Task to complete ->
What you give back must match the records below exactly.

----------

First-principles data

When the (010) surface of Ti3In2Se6 (space group C2/m) (16.0 Å film) is calculated with PBEsol, the E_surf is 0.6 J/m2.
When orthorhombic calcium chromium oxide CaCrO3 (001) (space group Pnma) (7.8 Å slab) is calculated with vdW-DF-C09 (remark: not the ground state; doubtful: it includes the strain energy of another functional's geometry), the E_surf is 1.4 J/m2.
We ran PBEsol on orthorhombic intermetallic HfPtPd2 (001) (space group Cmcm) (9.2 Å slab) and found that its E_surf is 1.9 J/m2.
When tetragonal intermetallic CaPd2InGa (100) (space group P4/nmm) (6.5 Å slab) is calculated with PET-OMat-S (machine-learned potential), the E_surf is 0.8 J/m2.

----------

Result of the exercise ->
First-principles data

When the (010) surface of Ti3In2Se6 (space group C2/m) (16.0 Å film) is calculated with PBEsol, the E_surf is 0.6 J/m2.
When orthorhombic calcium chromium oxide CaCrO3 (001) (space group Pnma) (7.8 Å slab) is calculated with vdW-DF-C09 (remark: not the ground state; doubtful: it includes the strain energy of another functional's geometry), the E_surf is 1.4 J/m2.
We ran PBEsol on orthorhombic intermetallic HfPtPd2 (001) (space group Cmcm) (9.2 Å slab) and found that its E_surf is 1.9 J/m2.
When tetragonal intermetallic CaPd2InGa (100) (space group P4/nmm) (6.5 Å slab) is calculated with PET-OMat-S (machine-learned potential), the E_surf is 0.8 J/m2.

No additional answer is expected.